▶ [REQUIREMENT] Range to output from the entries below: the line containing "P 4.018 5.2 -9.5" through the line containing "P 6.764 8.569 -7.394". Set it down exactly, ends included, nothing else.

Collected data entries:
────────────────

Relaxed point defects in NbPO5 (P212121)

Each is one defect in a periodic cell, named by the atoms that it adds and removes. Nearby atoms may have rearranged, and its site needn't be the most stable one. Unless it was free, the lattice is the bulk crystal's, which may come from another functional.

O in place of one P atom (Nb16O81P15, charge -4, atomic moments summing to 0.9 μB), loosely relaxed in r2SCAN:
112
Lattice="10.6385 6.6786 0 10.6385 -6.6786 0 0 6.6786 -11.292" pbc="T T T"
O 13.502 8.155 -11.206
O 12.04 11.129 -11.16
O 8.128 1.503 -11.119
O 8.238 8.106 -11.142
O 2.841 8.216 -11.037
Nb 1.335 6.845 -10.916
Nb 6.729 7.293 -10.656
Nb 11.85 7.345 -10.666
Nb 17.238 7.235 -10.594
O 14.619 3.999 -10.376
O 9.428 3.929 -10.345
O 9.069 10.526 -10.319
O 4.114 3.854 -10.241
O 20.833 6.078 -10.172
O 5.08 6.134 -9.979
O 10.244 6.254 -10.009
O 15.518 6.289 -10.049
O 7.797 5.726 -9.764
O 2.643 5.83 -9.653
O 13.06 5.842 -9.741
P 9.213 5.23 -9.573
P 19.771 5.177 -9.586
P 14.459 5.298 -9.597
O 18.398 5.852 -9.618
P 4.018 5.2 -9.5
O 11.741 1.392 -8.933
O 6.458 1.553 -8.864
O 11.887 8.25 -8.902
O 6.614 8.164 -8.847
O 9.429 4.918 -8.09
O 20.084 4.871 -8.109
O 14.759 4.963 -8.134
O 4.205 4.876 -8.009
P 12.06 1.84 -7.559
P 6.77 1.864 -7.397
O 13.449 2.5 -7.433
P 12.109 8.507 -7.397
P 6.764 8.569 -7.394
O 8.146 2.479 -7.294
O 13.496 9.165 -7.259
O 8.183 9.105 -7.182
O 11.005 2.828 -7.013
O 16.356 2.921 -7.046
O 11.052 9.564 -7.014
O 5.7 2.816 -6.875
O 6.686 0.551 -6.614
O 12.066 0.64 -6.565
O 11.976 7.274 -6.578
Nb 14.584 3.903 -6.471
O 6.572 7.315 -6.525
Nb 9.431 3.907 -6.377
Nb 20.061 3.864 -6.388
Nb 4.042 3.857 -6.316
O 13.094 4.813 -5.937
O 2.468 4.816 -5.81
O 7.775 4.849 -5.812
O 18.453 4.769 -5.813
O 10.458 -1.458 -5.538
O 10.428 5.163 -5.499
O 15.756 5.17 -5.522
O 5.107 5.176 -5.41
Nb 6.683 -0.629 -4.975
Nb 12.032 -0.513 -4.968
O 14.632 2.682 -4.868
Nb 6.706 6.109 -4.931
O 9.299 2.715 -4.77
O 3.985 2.704 -4.684
O 20.121 2.72 -4.735
Nb 12.06 5.983 -4.655
O 8.352 0.439 -4.39
O 8.333 7.217 -4.388
O 13.661 0.479 -4.274
O 13.714 7.104 -4.293
O 10.8 0.857 -4.075
O 5.529 0.849 -4.043
O 16.107 0.877 -3.929
P 4.131 1.419 -3.851
P 9.395 1.441 -3.93
P 14.728 1.505 -3.907
O 10.786 7.426 -3.919
P 9.442 8.125 -3.882
O 12.223 4.8 -3.408
O 12.073 -1.533 -3.25
O 6.768 -1.604 -3.247
O 6.799 5.171 -3.186
O 9.153 1.787 -2.474
O 19.751 1.857 -2.453
O 14.402 2.037 -2.5
O 3.896 1.777 -2.393
P 11.833 -1.864 -1.772
O 10.434 -2.463 -1.653
O 15.638 -2.378 -1.679
P 6.552 -1.854 -1.743
O 10.01 4.459 -1.654
P 6.432 4.764 -1.747
O 15.773 4.271 -1.575
O 12.883 -2.842 -1.301
O 1.581 -0.07 -1.322
O 7.374 3.667 -1.295
O 7.596 -2.809 -1.228
O 11.893 -0.557 -0.986
O 6.641 -0.504 -1.046
O 17.29 -0.655 -0.884
Nb 9.295 3.062 -0.904
O 12.918 4.069 -0.775
Nb 9.351 -3.915 -0.678
Nb 14.599 2.842 -0.689
Nb 3.887 2.744 -0.627
O 10.776 -4.897 -0.174
O 10.844 1.948 -0.248
O 16.138 1.854 -0.221
O 5.513 1.914 -0.125

Nb in place of one O atom (Nb17O79P16, charge +1), loosely relaxed in r2SCAN:
112
Lattice="10.6385 6.6786 0 10.6385 -6.6786 0 0 6.6786 -11.292" pbc="T T T"
O 13.437 8.14 -11.2
O 8.13 8.153 -11.201
O 8.134 1.468 -11.086
Nb 1.237 6.907 -10.765
Nb 6.671 7.178 -10.578
Nb 11.928 7.181 -10.588
Nb 17.159 7.213 -10.592
O 14.43 3.999 -10.408
O 4.05 3.838 -10.331
O 9.396 3.844 -10.286
O 9.254 10.527 -10.321
O 10.243 6.183 -10.056
O 20.743 6.169 -10.135
O 4.992 6.126 -9.964
O 15.492 6.206 -10.012
O 2.524 5.719 -9.762
O 7.812 5.707 -9.773
O 18.315 5.712 -9.732
P 3.918 5.146 -9.552
P 9.23 5.179 -9.551
P 19.728 5.185 -9.586
P 14.437 5.245 -9.511
O 13.052 5.853 -9.526
O 11.857 1.473 -8.961
O 6.473 1.455 -8.836
O 6.594 8.123 -8.847
O 11.884 8.147 -8.831
O 4.071 4.8 -8.067
O 14.757 4.845 -8.078
O 9.465 4.945 -8.06
O 20.027 4.925 -8.107
P 12.087 1.859 -7.534
P 6.778 1.867 -7.397
O 8.143 2.543 -7.368
P 12.086 8.516 -7.359
P 6.824 8.564 -7.403
O 13.44 2.554 -7.307
O 8.203 9.179 -7.295
O 13.496 9.022 -7.111
O 10.989 2.826 -7.034
O 16.366 2.87 -7.02
O 11.055 9.585 -7.017
O 5.688 2.808 -6.913
O 12.054 0.62 -6.604
O 6.794 0.609 -6.526
O 6.718 7.326 -6.515
O 11.792 7.267 -6.49
Nb 9.39 3.839 -6.398
Nb 14.727 3.834 -6.372
Nb 20.064 3.917 -6.408
Nb 4.064 3.885 -6.32
O 2.479 4.786 -5.77
O 7.834 4.829 -5.83
O 18.439 4.778 -5.797
O 13.134 4.793 -5.604
O 10.46 -1.433 -5.548
O 5.176 5.215 -5.527
O 15.781 5.183 -5.532
O 10.472 5.091 -5.316
Nb 12.05 -0.509 -4.98
Nb 6.744 -0.61 -4.942
Nb 6.771 6.111 -4.942
Nb 12.012 6.084 -4.91
O 9.237 2.644 -4.837
O 14.737 2.663 -4.789
O 20.046 2.739 -4.786
O 4.123 2.827 -4.594
O 13.619 7.299 -4.453
O 13.734 0.434 -4.353
O 8.504 7.118 -4.384
O 8.378 0.391 -4.232
O 10.841 0.901 -4.078
O 5.489 0.807 -4.035
O 16.194 0.818 -3.961
P 9.43 1.435 -3.92
P 14.803 1.415 -3.901
P 4.138 1.46 -3.932
P 20.013 1.551 -3.839
O 10.844 7.739 -3.633
O 6.777 -1.608 -3.215
O 12.009 -1.456 -3.218
O 6.816 5.124 -3.225
O 12.169 5.798 -2.783
O 9.235 1.927 -2.486
O 14.475 1.861 -2.477
O 19.471 1.992 -2.488
O 3.77 1.627 -2.422
Nb 1.61 1.222 -1.893
P 11.769 -1.965 -1.801
P 6.526 4.789 -1.763
P 6.479 -1.841 -1.738
O 5.132 4.155 -1.67
O 12.719 -3.186 -1.602
O 10.333 -2.425 -1.637
O 15.734 4.227 -1.613
O 10.506 4.321 -1.515
P 11.863 5.074 -1.361
O 7.599 3.84 -1.265
O 12.953 3.976 -1.229
O 7.535 -2.748 -1.122
O 17.183 -0.596 -0.956
O 6.531 -0.5 -1.006
O 12.111 -0.847 -0.813
Nb 9.138 -3.878 -0.677
Nb 3.986 2.807 -0.663
Nb 9.309 2.835 -0.74
Nb 14.54 2.809 -0.741
O 10.8 -4.916 -0.581
O 10.799 1.797 -0.19
O 16.112 1.839 -0.191
O 5.427 1.864 -0.05
O 2.694 1.478 -0.044

Nb in place of one O atom (Nb17O79P16, charge +3), loosely relaxed in r2SCAN:
112
Lattice="10.6385 6.6786 0 10.6385 -6.6786 0 0 6.6786 -11.292" pbc="T T T"
O 5.454 8.559 -11.27
O 8.148 8.143 -11.164
O 13.468 8.124 -11.197
O 8.191 1.457 -11.097
Nb 1.224 6.936 -10.74
Nb 6.718 7.117 -10.558
Nb 11.932 7.18 -10.597
Nb 17.185 7.219 -10.6
O 4.032 3.812 -10.306
O 9.459 3.791 -10.309
O 14.444 3.966 -10.289
O 9.302 10.557 -10.342
O 10.275 6.148 -10.066
O 20.77 6.209 -10.132
O 5.019 6.092 -9.994
O 15.525 6.178 -10.041
O 2.552 5.768 -9.903
O 7.85 5.64 -9.825
O 18.348 5.727 -9.746
P 3.927 5.141 -9.579
P 9.275 5.126 -9.576
P 19.754 5.196 -9.59
P 14.458 5.283 -9.455
O 13.076 5.874 -9.519
O 11.918 1.467 -9.008
O 6.489 1.435 -8.846
O 6.61 8.03 -8.825
O 11.868 8.148 -8.843
O 3.973 4.879 -8.079
O 9.47 4.904 -8.079
O 20.071 4.947 -8.119
O 14.774 4.934 -8.013
P 12.079 1.854 -7.542
P 6.73 1.868 -7.399
P 12.093 8.532 -7.383
P 6.822 8.556 -7.409
O 8.115 2.511 -7.332
O 13.391 2.617 -7.316
O 8.168 9.235 -7.34
O 10.928 2.766 -7.088
O 16.316 2.837 -7.083
O 13.498 9.045 -7.148
O 5.657 2.86 -6.997
O 11.045 9.57 -7.011
O 12.08 0.6 -6.644
O 6.685 0.637 -6.498
O 11.849 7.272 -6.495
O 6.749 7.366 -6.461
Nb 9.345 3.811 -6.416
Nb 14.748 3.817 -6.365
Nb 20.061 3.92 -6.425
Nb 4.043 3.914 -6.348
O 2.461 4.774 -5.755
O 7.827 4.832 -5.85
O 18.444 4.83 -5.825
O 5.169 5.228 -5.556
O 10.453 -1.442 -5.548
O 13.177 4.892 -5.531
O 15.81 5.099 -5.501
O 10.464 5.087 -5.313
Nb 12.036 -0.512 -4.976
Nb 6.742 -0.609 -4.934
Nb 6.76 6.108 -4.931
Nb 11.962 6.099 -4.939
O 14.716 2.627 -4.812
O 9.24 2.677 -4.813
O 19.973 2.718 -4.833
O 4.139 2.816 -4.636
O 13.711 0.416 -4.329
O 8.496 7.081 -4.343
O 8.332 0.438 -4.241
O 2.748 0.79 -4.133
O 10.814 0.892 -4.105
O 5.333 0.694 -4.041
O 16.176 0.795 -3.949
P 9.416 1.449 -3.92
P 14.786 1.394 -3.897
P 4.095 1.513 -3.88
P 19.978 1.558 -3.855
O 10.821 7.796 -3.644
O 6.808 -1.628 -3.21
O 11.986 -1.472 -3.218
O 6.784 5.074 -3.234
O 12.145 5.856 -2.647
O 9.235 1.906 -2.473
O 14.474 1.871 -2.477
O 19.422 2.039 -2.521
O 3.846 1.767 -2.354
Nb 1.719 1.216 -2.008
P 11.8 -1.972 -1.793
P 6.552 4.797 -1.755
P 6.487 -1.838 -1.738
O 12.752 -3.181 -1.577
O 10.373 -2.473 -1.6
O 15.765 -2.478 -1.59
O 15.749 4.226 -1.589
O 10.484 4.293 -1.533
O 7.589 3.816 -1.253
P 11.829 5.014 -1.289
O 12.949 3.958 -1.196
O 7.55 -2.745 -1.094
O 17.239 -0.575 -0.979
O 6.553 -0.49 -1.019
O 10.81 -5.089 -0.773
O 12.128 -0.841 -0.818
Nb 9.124 -3.876 -0.726
Nb 9.303 2.809 -0.734
Nb 14.548 2.787 -0.74
Nb 4.073 2.883 -0.558
O 2.712 1.446 -0.198
O 10.814 1.794 -0.194
O 16.148 1.847 -0.195

Nb in place of one O atom (Nb17O79P16, charge +5), loosely relaxed in r2SCAN:
112
Lattice="10.6385 6.6786 0 10.6385 -6.6786 0 0 6.6786 -11.292" pbc="T T T"
O 2.814 8.162 -11.192
O 16.173 8.536 -11.233
O 8.174 1.455 -11.084
Nb 11.938 0.511 -10.562
Nb 6.534 7.234 -10.645
Nb 17.419 7.048 -10.488
O 3.801 4.007 -10.355
O 9.277 10.397 -10.427
O 9.319 3.86 -10.259
O 14.444 3.925 -10.309
Nb 11.825 7.207 -10.342
O 20.945 6.014 -10.115
O 10.286 6.138 -10.051
O 15.634 6.118 -10.119
O 4.938 6.19 -10.046
O 7.818 5.832 -9.811
O 18.504 5.604 -9.709
O 13.171 5.982 -9.736
P 19.919 5.039 -9.599
P 14.545 5.239 -9.56
P 9.145 5.177 -9.526
P 3.86 5.295 -9.467
O 2.497 5.933 -9.485
O 11.819 1.524 -8.892
O 6.573 8.177 -8.916
O 11.743 8.333 -8.845
O 6.655 1.219 -8.74
O 20.179 4.653 -8.171
O 4.223 4.868 -8.071
O 14.732 5.032 -8.071
O 9.396 5.007 -8.046
P 12.148 2.001 -7.471
P 6.836 1.87 -7.366
O 8.135 2.641 -7.355
O 13.518 2.62 -7.392
P 6.683 8.541 -7.428
O 2.758 2.583 -7.282
P 12.044 8.607 -7.313
O 8.085 9.117 -7.226
O 5.63 2.746 -7.105
O 11.049 2.971 -7.074
O 16.265 2.872 -7.037
O 10.934 9.451 -6.778
O 12.059 7.233 -6.666
O 6.538 7.278 -6.582
O 12.097 0.768 -6.543
Nb 4.124 3.832 -6.372
Nb 19.86 3.832 -6.378
Nb 9.423 3.884 -6.359
Nb 14.71 4.006 -6.356
O 6.88 0.759 -6.32
O 18.429 4.929 -5.867
O 2.592 4.958 -5.761
O 10.411 -1.416 -5.727
O 7.866 4.886 -5.7
O 13.128 4.87 -5.745
O 5.243 5.048 -5.556
O 10.469 5.182 -5.478
O 15.855 5.212 -5.479
Nb 11.916 -0.587 -5.147
Nb 6.71 6.125 -4.97
Nb 11.998 6.197 -4.959
O 9.461 2.568 -4.867
Nb 6.785 -0.484 -4.806
O 4.081 2.687 -4.769
O 14.526 2.755 -4.705
O 19.844 2.89 -4.657

Relaxed crystal structures

IrB (P-6m2), relaxed in PBEsol:
{"group": "P-6m2", "cell": {"a": 3.019, "c": 2.695}, "sites": [["Ir", "1a", 0, 0, 0], ["B", "1d", "1/3", "2/3", 0.5]]}

LiPt (P-6m2), relaxed in r2SCAN:
{"group": "P-6m2", "cell": {"a": 2.74, "c": 4.181}, "sites": [["Li", "1a", 0, 0, 0], ["Pt", "1d", "1/3", "2/3", 0.5]]}

ReIr (P-6m2), relaxed in r2SCAN:
{"group": "P-6m2", "cell": {"a": 2.751, "c": 4.374}, "sites": [["Re", "1a", 0, 0, 0], ["Ir", "1d", "1/3", "2/3", 0.5]]}

ReOs (P-6m2), relaxed in r2SCAN:
{"group": "P-6m2", "cell": {"a": 2.753, "c": 4.365}, "sites": [["Re", "1a", 0, 0, 0], ["Os", "1d", "1/3", "2/3", 0.5]]}

TcIr (P-6m2), relaxed in r2SCAN:
{"group": "P-6m2", "cell": {"a": 2.734, "c": 4.354}, "sites": [["Tc", "1a", 0, 0, 0], ["Ir", "1d", "1/3", "2/3", 0.5]]}
Si 3.477 1.091 5.931
Si 0.486 1.822 5.938
Si 8.588 2.561 5.926
Si 5.623 3.311 5.921
Si 2.628 4.054 5.942
Si 10.727 4.781 5.941
Si 7.737 5.522 5.923
Si 4.76 6.268 5.926
Si 1.771 7.002 5.95
Si 9.873 7.745 5.927
Si 6.886 8.477 5.92
Si 3.908 9.218 5.927
Si 0.914 9.957 5.936
Si 9.019 10.701 5.92
C 6.459 0.334 7.802
C 3.474 1.082 7.811
C 0.489 1.812 7.819
C 8.581 2.555 7.815
C 5.622 3.306 7.809
C 2.625 4.041 7.827
C 10.725 4.771 7.823
C 7.744 5.521 7.806
C 4.757 6.259 7.814
C 1.768 6.985 7.833
C 9.872 7.74 7.804
C 6.88 8.473 7.806
C 3.901 9.211 7.82
C 0.917 9.942 7.816
C 9.017 10.695 7.805
Si 8.152 0.825 8.437
Si 5.187 1.575 8.421
Si 2.2 2.311 8.443
Si 10.292 3.037 8.431
Si 4.338 4.531 8.441
Si 9.447 6.019 8.443
Si 0.48 8.214 8.447
Si 8.585 8.965 8.434
Si 2.62 10.447 8.446
Si 10.732 11.168 8.433
Si 7.322 3.811 8.457
Si 1.335 5.258 8.461
Si 6.467 6.745 8.45
Si 3.475 7.486 8.453
Si 5.609 9.7 8.458
C 8.13 0.809 10.332
C 5.183 1.579 10.291
C 2.204 2.307 10.349
C 10.278 3.011 10.306
C 4.337 4.516 10.336
C 9.46 6.025 10.316
C 6.468 6.734 10.331
C 3.463 7.476 10.347
C 0.484 8.196 10.337
C 8.577 8.963 10.309
C 2.617 10.45 10.346
C 10.735 11.146 10.316
C 7.33 3.822 10.376
C 1.328 5.23 10.369
C 5.598 9.691 10.365
Si 3.492 1.087 10.938
Si 0.48 1.791 10.895
Si 8.569 2.526 10.891
Si 5.627 3.289 10.922
Si 2.632 4.028 10.935
Si 10.684 4.744 10.946
Si 4.768 6.251 10.94
Si 1.753 6.953 10.949
Si 9.859 7.746 10.947
Si 3.889 9.199 10.948
Si 0.916 9.911 10.946
Si 9.007 10.677 10.896
Si 6.416 0.331 10.971
Si 7.783 5.571 11.027
Si 6.88 8.449 10.992
H 0.503 1.749 12.371
H 4.74 6.222 12.431
O 10.539 4.628 12.525
O 9.08 10.725 12.533
O 6.208 0.42 12.615
O 3.629 1.162 12.615
O 8.461 2.437 12.558
O 5.614 3.176 12.595
O 2.79 4.01 12.616
O 1.817 6.909 12.602
O 9.739 7.901 12.6
O 6.909 8.311 12.59
O 3.788 9.297 12.597
O 0.909 9.718 12.59
O 7.961 5.737 12.652
Al 4.03 2.856 13.529
Al 8.087 7.406 13.541
Al 4.263 10.866 13.485
Al 2.015 8.465 13.634
Al 6.898 2.27 13.705
Al 9.349 4.002 13.657
Al 10.13 9.409 13.667
Al 9.563 0.993 13.769
Al 2.562 5.333 13.942
O 10.326 2.552 14.176
O 10.448 11.059 14.44
O 7.957 0.974 14.605
O 5.093 1.833 14.613
O 7.713 3.706 14.565
O 8.676 8.871 14.61
O 2.728 10.081 14.594
O 3.929 4.291 14.724
O 2.885 6.993 14.688
O 0.47 8.743 14.715
O 2.01 1.559 14.903
O 1.26 4.452 14.943
Al 1.074 10.938 14.852
O 9.737 5.139 15.04
Al 0.711 2.695 15.091
O 5.15 10.424 15.145
O 7.632 6.772 15.237
Al 7.947 5.073 15.696
Al 6.689 11.134 15.792
Al 0.116 5.399 15.93
Al 3.817 9.525 16.036
Al 4.721 1.256 16.24
Al 8.143 8.335 16.213
Al 4.428 4.264 16.406
Al 2.821 7.061 16.438
O 0.931 6.813 16.538
Al 0.351 8.543 16.517
O 0.596 10.546 16.611
O 10.996 2.27 16.69
O 6.197 4.286 16.755
O 4.515 7.934 16.798
O 2.278 8.762 16.775
O 6.38 1.321 16.891
O 7.359 9.965 16.917
O 4.009 2.646 17.133
O 9.705 8.438 17.121
O 3.485 10.985 17.065
O 3.233 5.422 17.195
O 8.842 4.977 17.318
Al 0.276 0.798 17.567
O 0.314 4.611 17.568
Al 6.843 2.88 17.698
O 7.284 7.405 17.71
Al 10.027 3.472 17.757
Al 1.935 10.242 17.866
O 8.524 2.53 18.076
Al 5.617 7.735 18.169
Al 1.87 5.003 18.31
O 1.873 0.86 18.439
Al 8.596 6.388 18.354
Al 3.239 1.968 18.581
O 0.564 8.995 18.633
O 9.675 11.165 18.559
Al 7.113 10.26 18.708
Al 9.877 9.023 18.94
O 5.561 9.4 18.916
O 2.323 3.425 19.139
O 2.836 9.504 19.236
O 10.584 2.618 19.314
Al 9.149 1.393 19.421
O 6.131 3.41 19.356
O 9.789 7.188 19.369
O 4.554 1.066 19.517
O 1.709 6.305 19.487
O 5.251 6.442 19.487
O 7.344 0.767 19.554
Al 1.713 8.142 19.702
O 8.225 9.31 19.654
Al 4.275 10.352 19.677
O 8.056 5.513 19.781
Al 6.404 5.084 19.953
Al 0.972 2.878 20.175
Al 5.907 1.997 20.46
Al 9.436 6.33 20.923
Al 4.313 6.84 21.031
O 10.295 9.647 21.016
O 1.501 1.409 21.071
O 2.771 7.706 21.099
O 9.57 1.021 21.212
O 0.732 4.271 21.193
Al 1.617 5.933 21.401
O 4.289 10.098 21.404
Al 11.175 0.251 21.535
Al 8.491 9.216 21.468
O 4.437 2.506 21.619
O 3.479 5.345 21.559
O 0.018 6.986 21.606
O 8.27 7.415 21.729
O 7.217 2.32 21.78
O 6.444 5.104 21.784
O 5.619 7.768 21.799
O 9.289 4.748 22.002
O 7.106 10.279 21.997
Al 2.963 1.47 22.166
Al 2.666 9.376 22.161
Al 8.186 0.861 22.394
Al 7.697 3.951 22.502
Al 6.848 6.768 22.541
Al 0.069 8.665 22.488
Al 4.006 4.032 22.638
Al 5.496 9.465 22.574
Al 10.897 4.301 22.737
O 9.353 9.235 23.141
O 2.793 11.069 23.134
O 0.399 0.462 23.18
O 2.625 2.867 23.202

────────────────

▶ [ANSWER BELOW]
P 4.018 5.2 -9.5
O 11.741 1.392 -8.933
O 6.458 1.553 -8.864
O 11.887 8.25 -8.902
O 6.614 8.164 -8.847
O 9.429 4.918 -8.09
O 20.084 4.871 -8.109
O 14.759 4.963 -8.134
O 4.205 4.876 -8.009
P 12.06 1.84 -7.559
P 6.77 1.864 -7.397
O 13.449 2.5 -7.433
P 12.109 8.507 -7.397
P 6.764 8.569 -7.394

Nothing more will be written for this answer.